_REQUIREMENT_: Repeat the data below exactly, with every entry included.
————
Relaxed crystal structures

Ba2LaRuO6 (P21), relaxed in r2SCAN:
{"group": "P2_1", "cell": {"a": 5.852, "b": 6.258, "c": 8.719, "beta": 90.64}, "sites": [["Ru", "2a", 0.2609, 0, 0.7314], ["Ba", "2a", 0.7696, 0.4943, 0.7614], ["Ba", "2a", 0.7281, 0.0406, -0.0061], ["La", "2a", 0.7591, 0.9373, 0.5063], ["O", "2a", 0.1673, 0.9496, 0.9423], ["O", "2a", 0.3736, 0.0622, 0.5186], ["O", "2a", 0.4036, 0.2708, 0.7931], ["O", "2a", 0.1002, 0.7375, 0.6581], ["O", "2a", 0.5464, 0.8454, 0.7638], ["O", "2a", 0.9831, 0.1611, 0.6774]]}

BaCaLaRuO6 (P21), relaxed in r2SCAN:
{"group": "P2_1", "cell": {"a": 5.648, "b": 6.151, "c": 8.847, "beta": 89.12}, "sites": [["Ru", "2a", 0.2337, 0, 0.7593], ["Ba", "2a", 0.8081, 0.5332, 0.8104], ["Ca", "2a", 0.718, 0.0255, -0.0454], ["La", "2a", 0.7424, 0.9949, 0.5294], ["O", "2a", 0.0981, 0.8339, 0.9295], ["O", "2a", 0.368, 0.1586, 0.5818], ["O", "2a", 0.3725, 0.2137, 0.8992], ["O", "2a", 0.0836, 0.7794, 0.6215], ["O", "2a", 0.5256, 0.8359, 0.7591], ["O", "2a", 0.9314, 0.1551, 0.7419]]}

Mg2ScRuO6 (C2), relaxed in r2SCAN:
{"group": "C2", "cell": {"a": 9.771, "b": 5.171, "c": 8.966, "beta": 108.21}, "sites": [["Ru", "4c", 0.8888, 0.5, 0.7992], ["Sc", "4c", 0.9166, -0.0025, 0.3024], ["Mg", "4c", 0.158, -0.011, 0.0529], ["Mg", "4c", 0.1564, 0.5106, 0.5507], ["O", "2a", 0, 0.3212, 0], ["O", "2b", 0, 0.8019, 0.5], ["O", "4c", 0.9934, 0.8235, 0.8498], ["O", "4c", 0.9931, 0.3606, 0.663], ["O", "4c", 0.7581, 0.2035, 0.7527], ["O", "4c", 0.7528, 0.6369, 0.9017], ["O", "4c", 0.7522, 0.6518, 0.6089]]}

Mg2ScRuO6 (Pc), relaxed in r2SCAN:
{"group": "Pc", "cell": {"a": 5.557, "b": 5.193, "c": 7.464, "beta": 94.98}, "sites": [["Ru", "2a", 0.813, 0.4976, 0.344], ["Sc", "2a", 0.2917, 0.002, 0.8527], ["Mg", "2a", 0.7101, 0.0019, 0.1431], ["Mg", "2a", 0.2314, 0.4904, 0.6417], ["O", "2a", 0.5251, 0.3164, 0.2618], ["O", "2a", 0.6648, 0.8145, 0.4006], ["O", "2a", 0.9965, 0.2045, 0.256], ["O", "2a", 0.1414, 0.6463, 0.3968], ["O", "2a", 0.8446, 0.3568, 0.5899], ["O", "2a", 0.3602, 0.8627, 0.1]]}

Mg2ScRuO6 (P-1), relaxed in r2SCAN:
{"group": "P-1", "cell": {"a": 5.55, "b": 5.186, "c": 8.983, "alpha": 89.64, "beta": 105.24, "gamma": 61.59}, "sites": [["Ru", "2i", 0.034, 0.9745, 0.1737], ["Sc", "2i", 0.0709, 0.4744, 0.6751], ["Mg", "2i", 0.4351, 0.7959, 0.5665], ["Mg", "2i", 0.4239, 0.276, 0.0746], ["O", "2i", 0.2474, 0.6849, 0.357], ["O", "2i", 0.2355, 0.1908, 0.2176], ["O", "2i", 0.2388, 0.7346, 0.0314], ["O", "2i", 0.7622, 0.8203, 0.1217], ["O", "2i", 0.7487, 0.2572, 0.27], ["O", "2i", 0.2482, 0.2351, 0.5225]]}
Relaxed crystal structures

TlNO3 (Pnma), relaxed in r2SCAN:
{"group": "Pnma", "cell": {"a": 12.215, "b": 7.941, "c": 6.21}, "sites": [["Tl", "8d", 0.1261, 0.0047, 0.2094], ["N", "4c", 0.109, 0.25, 0.7367], ["N", "4c", 0.3608, 0.25, 0.1641], ["O", "4c", 0.0384, 0.25, 0.8866], ["O", "4c", 0.2917, 0.25, 0.011], ["O", "4c", 0.3265, 0.25, 0.3529], ["O", "4c", 0.4604, 0.25, 0.1201], ["O", "8d", 0.1428, 0.1128, 0.6655]]}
————
_TASK RESULT_:
Relaxed crystal structures

Ba2LaRuO6 (P21), relaxed in r2SCAN:
{"group": "P2_1", "cell": {"a": 5.852, "b": 6.258, "c": 8.719, "beta": 90.64}, "sites": [["Ru", "2a", 0.2609, 0, 0.7314], ["Ba", "2a", 0.7696, 0.4943, 0.7614], ["Ba", "2a", 0.7281, 0.0406, -0.0061], ["La", "2a", 0.7591, 0.9373, 0.5063], ["O", "2a", 0.1673, 0.9496, 0.9423], ["O", "2a", 0.3736, 0.0622, 0.5186], ["O", "2a", 0.4036, 0.2708, 0.7931], ["O", "2a", 0.1002, 0.7375, 0.6581], ["O", "2a", 0.5464, 0.8454, 0.7638], ["O", "2a", 0.9831, 0.1611, 0.6774]]}

BaCaLaRuO6 (P21), relaxed in r2SCAN:
{"group": "P2_1", "cell": {"a": 5.648, "b": 6.151, "c": 8.847, "beta": 89.12}, "sites": [["Ru", "2a", 0.2337, 0, 0.7593], ["Ba", "2a", 0.8081, 0.5332, 0.8104], ["Ca", "2a", 0.718, 0.0255, -0.0454], ["La", "2a", 0.7424, 0.9949, 0.5294], ["O", "2a", 0.0981, 0.8339, 0.9295], ["O", "2a", 0.368, 0.1586, 0.5818], ["O", "2a", 0.3725, 0.2137, 0.8992], ["O", "2a", 0.0836, 0.7794, 0.6215], ["O", "2a", 0.5256, 0.8359, 0.7591], ["O", "2a", 0.9314, 0.1551, 0.7419]]}

Mg2ScRuO6 (C2), relaxed in r2SCAN:
{"group": "C2", "cell": {"a": 9.771, "b": 5.171, "c": 8.966, "beta": 108.21}, "sites": [["Ru", "4c", 0.8888, 0.5, 0.7992], ["Sc", "4c", 0.9166, -0.0025, 0.3024], ["Mg", "4c", 0.158, -0.011, 0.0529], ["Mg", "4c", 0.1564, 0.5106, 0.5507], ["O", "2a", 0, 0.3212, 0], ["O", "2b", 0, 0.8019, 0.5], ["O", "4c", 0.9934, 0.8235, 0.8498], ["O", "4c", 0.9931, 0.3606, 0.663], ["O", "4c", 0.7581, 0.2035, 0.7527], ["O", "4c", 0.7528, 0.6369, 0.9017], ["O", "4c", 0.7522, 0.6518, 0.6089]]}

Mg2ScRuO6 (Pc), relaxed in r2SCAN:
{"group": "Pc", "cell": {"a": 5.557, "b": 5.193, "c": 7.464, "beta": 94.98}, "sites": [["Ru", "2a", 0.813, 0.4976, 0.344], ["Sc", "2a", 0.2917, 0.002, 0.8527], ["Mg", "2a", 0.7101, 0.0019, 0.1431], ["Mg", "2a", 0.2314, 0.4904, 0.6417], ["O", "2a", 0.5251, 0.3164, 0.2618], ["O", "2a", 0.6648, 0.8145, 0.4006], ["O", "2a", 0.9965, 0.2045, 0.256], ["O", "2a", 0.1414, 0.6463, 0.3968], ["O", "2a", 0.8446, 0.3568, 0.5899], ["O", "2a", 0.3602, 0.8627, 0.1]]}

Mg2ScRuO6 (P-1), relaxed in r2SCAN:
{"group": "P-1", "cell": {"a": 5.55, "b": 5.186, "c": 8.983, "alpha": 89.64, "beta": 105.24, "gamma": 61.59}, "sites": [["Ru", "2i", 0.034, 0.9745, 0.1737], ["Sc", "2i", 0.0709, 0.4744, 0.6751], ["Mg", "2i", 0.4351, 0.7959, 0.5665], ["Mg", "2i", 0.4239, 0.276, 0.0746], ["O", "2i", 0.2474, 0.6849, 0.357], ["O", "2i", 0.2355, 0.1908, 0.2176], ["O", "2i", 0.2388, 0.7346, 0.0314], ["O", "2i", 0.7622, 0.8203, 0.1217], ["O", "2i", 0.7487, 0.2572, 0.27], ["O", "2i", 0.2482, 0.2351, 0.5225]]}
Relaxed crystal structures

TlNO3 (Pnma), relaxed in r2SCAN:
{"group": "Pnma", "cell": {"a": 12.215, "b": 7.941, "c": 6.21}, "sites": [["Tl", "8d", 0.1261, 0.0047, 0.2094], ["N", "4c", 0.109, 0.25, 0.7367], ["N", "4c", 0.3608, 0.25, 0.1641], ["O", "4c", 0.0384, 0.25, 0.8866], ["O", "4c", 0.2917, 0.25, 0.011], ["O", "4c", 0.3265, 0.25, 0.3529], ["O", "4c", 0.4604, 0.25, 0.1201], ["O", "8d", 0.1428, 0.1128, 0.6655]]}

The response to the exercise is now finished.